__About this exercise__. Lines from the records below that contain the word "unpolarized" are to be copied out.

__Task inputs__.
With r2SCAN, we obtain for substitutional Ni on the Ru site (Ni_{Ru}) in ruthenium aluminide (Pm-3m, No. 221) (remark: not checked against measurements) a formation energy relative to the most stable Ni site in the extreme Ru-rich limit, where a native defect has zero formation energy of 0.00 eV, a formation energy relative to the most stable Ni site in the extreme Al-rich limit, where a native defect has zero formation energy of 0.00 eV and a relative formation energy of Ni (most stable site = 0) at chemical potentials midway between the two limits of 0.00 eV.
Calculations on substitutional Ni on the Al site (Ni_{Al}) in CuAl (C2/m, No. 12) (the 2d Al site, cell with β = 125°) with r2SCAN (remark: not checked against measurements) yield a formation energy relative to the most stable Ni site in the extreme Cu-rich limit, where a native defect has zero formation energy of 0.71 eV, a formation energy relative to the most stable Ni site in the extreme Al-rich limit, where a native defect has zero formation energy of 1.61 eV and a relative formation energy of Ni (most stable site = 0) at chemical potentials midway between the two limits of 1.16 eV.
Calculations on substitutional Ni on the Si site (Ni_{Si}) in rhodium silicide (Pnma, No. 62) with r2SCAN (remark: not checked against measurements; it's magnetic in only some functionals) yield a formation energy relative to the most stable Ni site in the extreme Rh-rich limit, where a native defect has zero formation energy of 0.00 eV, a formation energy relative to the most stable Ni site in the extreme Si-rich limit, where a native defect has zero formation energy of 4.70 eV and a relative formation energy of Ni (most stable site = 0) at chemical potentials midway between the two limits of 1.60 eV.
With RPBE, we obtain for Ni on Mo's site in Mo3Si (Pm-3n) (remark: not checked against measurements) a formation energy relative to the most stable Ni site in the extreme Mo-rich limit, where a native defect has zero formation energy of 2.31 eV, a formation energy relative to the most stable Ni site in the extreme Si-rich limit, where a native defect has zero formation energy of 0.00 eV and a relative formation energy of Ni (most stable site = 0) at chemical potentials midway between the two limits of 0.57 eV.
With PBEsol, we obtain for substitutional Ni on the Ti site (Ni_{Ti}) in titanium disilicide (Fddd, No. 70) (with a the shortest axis and c the longest) (remark: not checked against measurements) a formation energy relative to the most stable Ni site in the extreme Ti-rich limit, where a native defect has zero formation energy of 1.76 eV, a formation energy relative to the most stable Ni site in the extreme Si-rich limit, where a native defect has zero formation energy of 0.00 eV and a relative formation energy of Ni (most stable site = 0) at chemical potentials midway between the two limits of 0.00 eV.
Calculations on substitutional Ni on the Si site (Ni_{Si}) in tantalum disilicide (P6_222, No. 180) with RPBE (remark: not checked against measurements) yield a formation energy relative to the most stable Ni site in the extreme Ta-rich limit, where a native defect has zero formation energy of 0.00 eV, a formation energy relative to the most stable Ni site in the extreme Si-rich limit, where a native defect has zero formation energy of 2.02 eV and a relative formation energy of Ni (most stable site = 0) at chemical potentials midway between the two limits of 0.00 eV.
With r2SCAN, we obtain for substitutional Ni on the Si site (Ni_{Si}) in molybdenum disilicide (I4/mmm, No. 139) (remark: not checked against measurements; it's magnetic in only some functionals) a formation energy relative to the most stable Ni site in the extreme Mo-rich limit, where a native defect has zero formation energy of 0.00 eV, a formation energy relative to the most stable Ni site in the extreme Si-rich limit, where a native defect has zero formation energy of 4.52 eV and a relative formation energy of Ni (most stable site = 0) at chemical potentials midway between the two limits of 0.09 eV.
Calculations on Ni on Cu's site in CuAl2 (I4/mcm) with r2SCAN (remark: not checked against measurements) yield a formation energy relative to the most stable Ni site in the extreme Cu-rich limit, where a native defect has zero formation energy of 0.00 eV, a formation energy relative to the most stable Ni site in the extreme Al-rich limit, where a native defect has zero formation energy of 0.00 eV and a relative formation energy of Ni (most stable site = 0) at chemical potentials midway between the two limits of 0.00 eV.
With r2SCAN, we obtain for Ni on Al's site in Ru2Al3 (I4/mmm) (the 4e Al site) (remark: not checked against measurements; it's magnetic in only some functionals) a formation energy relative to the most stable Ni site in the extreme Ru-rich limit, where a native defect has zero formation energy of 0.00 eV, a formation energy relative to the most stable Ni site in the extreme Al-rich limit, where a native defect has zero formation energy of 2.80 eV and a relative formation energy of Ni (most stable site = 0) at chemical potentials midway between the two limits of 1.02 eV.
Calculations on substitutional Ni on the W site (Ni_{W}) in tungsten disilicide (I4/mmm, No. 139) with r2SCAN (remark: not checked against measurements) yield a formation energy relative to the most stable Ni site in the extreme W-rich limit, where a native defect has zero formation energy of 4.67 eV, a formation energy relative to the most stable Ni site in the extreme Si-rich limit, where a native defect has zero formation energy of 0.00 eV and a relative formation energy of Ni (most stable site = 0) at chemical potentials midway between the two limits of 0.54 eV.
With RPBE, we obtain for substitutional Ni on the Al site (Ni_{Al}) in titanium trialuminide (I4/mmm, No. 139) (the 2b Al site, D022 structure) (remark: not checked against measurements; it's magnetic in only some functionals) a formation energy relative to the most stable Ni site in the extreme Al-rich limit, where a native defect has zero formation energy of 1.98 eV, a formation energy relative to the most stable Ni site in the extreme Ti-rich limit, where a native defect has zero formation energy of 0.58 eV and a relative formation energy of Ni (most stable site = 0) at chemical potentials midway between the two limits of 0.78 eV.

DFT results

Within r2SCAN+U, trigonal CsCu3Co4Ge2O12 (P321) (spin-unpolarized) is found to have a crystallographic density Dx of 5.53 g/cm³.
monoclinic Pb15PtS32 (C2) (spin-unpolarized) was studied in DFT-HSE06, where its formation energy equals -0.31 eV/atom.
hexagonal LaV3O9 (P6_3/m) was studied in DFT-r2SCAN, where its formation energy equals -2.75 eV/atom.
monoclinic Rb2Cu3O4 (C2/m) was studied in r2SCAN+U, where its largest local moment equals 0.64 μB, its saturation magnetisation μ_0M_s equals 0.00 T and its E(lowest non-FM order) − E(FM) equals -98 meV per magnetic atom.
Within DFT-r2SCAN, the (120) surface plane of tetragonal ordered Cu3Ta0.2Nb0.8S4 (P-4) (remark: may be polar) is found to have an E_surf of 0.55 J m⁻².
Within an optimally tuned hybrid (PBE-based, with a spin-orbit correction), monoclinic Cs2Mo3O10 (C2/c) is found to have a min. direct gap minus Eg (optimally tuned hybrid DFT) of 0.07 eV.
rhombohedral CaCdIn(OH)S3 (R-3m) was studied in HSEsol, where its atomic volume equals 18.1 Å³ per atom.
Within DFT-r2SCAN, the (0001) surface plane of rhombohedral Ag3ScSb2S6 (R-3) is found to have an E_surf of 0.37 J m⁻².
Within r2SCAN+rVV10, rhombohedral ordered ReTe1.25S0.75 (R3m) is found to have a magnetic moment per atom of 0.00 μB/atom.
Within r2SCAN+U, double perovskite La2CoTiO6 is found to have a formation energy of -3.25 eV/atom.
tetragonal Li5AgAs2 (I-42d) was studied in r2SCAN+rVV10, where its calculated VBM–CBM gap equals 1.39 eV.
ZrSnO3 (P21/c) was studied in G0W0 with the Bethe-Salpeter equation (from r2SCAN), where its calculated Eg^opt (G0W0+BSE) equals 3.36 eV, its lowest zero-momentum exciton energy EX (G0W0/BSE) equals 3.38 eV and its calculated binding energy of the exciton associated with the optical gap equals 0.35 eV.
Within DFT-r2SCAN, rhombohedral ordered OsGe0.25Si0.75 (R-3m) is found to have an atomic volume of 13.0 Å³ per atom.
orthorhombic Ca3Lu2Ge5 (Cmcm) was studied in DFT-r2SCAN, where its crystallographic density Dx equals 6.03 g/cm³, its decomposition energy ΔEd (compound minus competing phases) equals 26 meV per atom, its cohesive energy (E_coh) equals 4.21 eV/atom and its electronic DOS g(EF) equals 0.35 per eV per atom.
Within DFT-r2SCAN, Os3Ga2As5 (I-43m) is found to have a crystallographic density Dx of 10.90 g/cm³, a decomposition energy ΔEd (compound minus competing phases) of 149 meV per atom and a cohesive energy (E_coh) of 4.60 eV/atom.
Within DFT-r2SCAN, tetragonal Li2BiCu4O8 (I4/mmm) is found to have an atomic volume of 12.8 Å³ per atom.
NaCaPt6Au2B2 (P6/mmm) was studied in DFT-r2SCAN, where its atomic volume equals 16.6 Å³ per atom.
A neutral O vacancy in La3ThV4O12 (Pm) (O-rich) was studied in DFT-r2SCAN, where its formation energy equals 5.93 eV.
Cs5LaBi4Te10 (C2/m) was studied in r2SCAN+rVV10, where its bulk elastic modulus equals 28 GPa.
orthorhombic Ba3Ag8 (Immm) was studied in DFT-r2SCAN, where its atomic volume equals 27.8 Å³ per atom.
Within r2SCAN+rVV10, rhombohedral Bi2ZnCl4 (R-3c) is found to have a crystallographic density Dx of 4.97 g/cm³, a decomposition energy ΔEd (compound minus competing phases) of 67 meV per atom and a cohesive energy (E_coh) of 2.73 eV/atom.
Within the study of doping limits (r2SCAN, against HSE06's band edges), orthorhombic ZnGeN2 (Pna2_1) is found to have a lowest Fermi level attainable by p-type doping, referenced to the VBM of 1.24 eV and an n-type doping limit below the CBM of -0.02 eV.
Within DFT-HSE06, monoclinic ordered K0.25Na0.25Li0.5Ge3P3 (Pm) is found to have a calculated VBM–CBM gap of 1.44 eV.
L12 PtAu3 (Pm-3m) was studied in DFT-r2SCAN, where its formation energy equals 0.03 eV/atom.
The (100) surface plane of monoclinic IrPd11Au4Sn12Sb4 (Cm) was studied in the study of adsorption in HSE06+D4 (starting from r2SCAN's structures), where its adsorption energy of hydrogen from HSE06 with the D4 dispersion correction equals -0.49 eV.
tetragonal CsZr3Te2 (P4/mmm) was studied in rev-vdW-DF2, where its formation energy equals -0.76 eV/atom.
The (100) surface plane of triclinic ordered Cd0.25Zn0.75In0.5Al0.5AsS (P1) was studied in DFT-r2SCAN, where its E_surf equals 0.35 J m⁻².
Within HSE06+D3, rhombohedral YIrW3Se12 (R3) is found to have a calculated VBM–CBM gap of 1.42 eV.
The (001) surface plane of tetragonal ordered Ge0.5Si0.5S2 (I-4) was studied in DFT-r2SCAN, where its E_surf equals 0.62 J m⁻².
Within DFT-r2SCAN, orthorhombic HfSnO4 (Cmmm) is found to have a shallow-acceptor binding energy (hydrogenic effective-mass model) of 166.4 meV, an acceptor Bohr radius of 2.9 Å, a shallow-donor binding energy in the hydrogenic effective-mass approximation of 23.6 meV, a donor Bohr radius of 18.5 Å and a static dielectric constant for point-charge screening of 16.4.
Within r2SCAN+rVV10, monoclinic Nb4C3 (C2/c) is found to have an atomic volume of 12.6 Å³ per atom.
Within r2SCAN+rVV10, In (Cmcm) is found to have a formation energy of -0.01 eV/atom.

__Answer__.
Within r2SCAN+U, trigonal CsCu3Co4Ge2O12 (P321) (spin-unpolarized) is found to have a crystallographic density Dx of 5.53 g/cm³.
monoclinic Pb15PtS32 (C2) (spin-unpolarized) was studied in DFT-HSE06, where its formation energy equals -0.31 eV/atom.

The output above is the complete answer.